▶ [Exercise aim]
From first line to last, give the material again unchanged.

▶ [Dataset extract]

────────────────

Relaxed structures from a DFT study of the reaction Si2H6(g) → SiH3* + SiH3* (dissociative adsorption; the two halves go to the two atoms of one dimer) at whichever two nearby dimer atoms give the lowest path (bare Si and bare Si) on clean Si(001)-2×1, strained by +1.5% in its plane

They can include metastable forms and reference structures, such as a clean host or a free molecule. Learned potentials proposed many of the starting structures, and made any amorphous part.

A slab (H38Si114), relaxed in r2SCAN+rVV10 with the first 64 atoms held:
152
Lattice="15.6054 0 0 0 15.6054 0 0 0 27.5" pbc="T T F"
H 1.951 0.807 6
H 5.852 0.807 6
H 9.753 0.807 6
H 13.655 0.807 6
H 1.951 3.094 6
H 5.852 3.094 6
H 9.753 3.094 6
H 13.655 3.094 6
H 1.951 4.708 6
H 5.852 4.708 6
H 9.753 4.708 6
H 13.655 4.708 6
H 1.951 6.996 6
H 5.852 6.996 6
H 9.753 6.996 6
H 13.655 6.996 6
H 1.951 8.61 6
H 5.852 8.61 6
H 9.753 8.61 6
H 13.655 8.61 6
H 1.951 10.897 6
H 5.852 10.897 6
H 9.753 10.897 6
H 13.655 10.897 6
H 1.951 12.511 6
H 5.852 12.511 6
H 9.753 12.511 6
H 13.655 12.511 6
H 1.951 14.798 6
H 5.852 14.798 6
H 9.753 14.798 6
H 13.655 14.798 6
Si 1.951 1.951 6.955
Si 5.852 1.951 6.955
Si 9.753 1.951 6.955
Si 13.655 1.951 6.955
Si 1.951 5.852 6.955
Si 5.852 5.852 6.955
Si 9.753 5.852 6.955
Si 13.655 5.852 6.955
Si 1.951 9.753 6.955
Si 5.852 9.753 6.955
Si 9.753 9.753 6.955
Si 13.655 9.753 6.955
Si 1.951 13.655 6.955
Si 5.852 13.655 6.955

────────────────

▶ [Expected output]
Relaxed structures from a DFT study of the reaction Si2H6(g) → SiH3* + SiH3* (dissociative adsorption; the two halves go to the two atoms of one dimer) at whichever two nearby dimer atoms give the lowest path (bare Si and bare Si) on clean Si(001)-2×1, strained by +1.5% in its plane

They can include metastable forms and reference structures, such as a clean host or a free molecule. Learned potentials proposed many of the starting structures, and made any amorphous part.

A slab (H38Si114), relaxed in r2SCAN+rVV10 with the first 64 atoms held:
152
Lattice="15.6054 0 0 0 15.6054 0 0 0 27.5" pbc="T T F"
H 1.951 0.807 6
H 5.852 0.807 6
H 9.753 0.807 6
H 13.655 0.807 6
H 1.951 3.094 6
H 5.852 3.094 6
H 9.753 3.094 6
H 13.655 3.094 6
H 1.951 4.708 6
H 5.852 4.708 6
H 9.753 4.708 6
H 13.655 4.708 6
H 1.951 6.996 6
H 5.852 6.996 6
H 9.753 6.996 6
H 13.655 6.996 6
H 1.951 8.61 6
H 5.852 8.61 6
H 9.753 8.61 6
H 13.655 8.61 6
H 1.951 10.897 6
H 5.852 10.897 6
H 9.753 10.897 6
H 13.655 10.897 6
H 1.951 12.511 6
H 5.852 12.511 6
H 9.753 12.511 6
H 13.655 12.511 6
H 1.951 14.798 6
H 5.852 14.798 6
H 9.753 14.798 6
H 13.655 14.798 6
Si 1.951 1.951 6.955
Si 5.852 1.951 6.955
Si 9.753 1.951 6.955
Si 13.655 1.951 6.955
Si 1.951 5.852 6.955
Si 5.852 5.852 6.955
Si 9.753 5.852 6.955
Si 13.655 5.852 6.955
Si 1.951 9.753 6.955
Si 5.852 9.753 6.955
Si 9.753 9.753 6.955
Si 13.655 9.753 6.955
Si 1.951 13.655 6.955
Si 5.852 13.655 6.955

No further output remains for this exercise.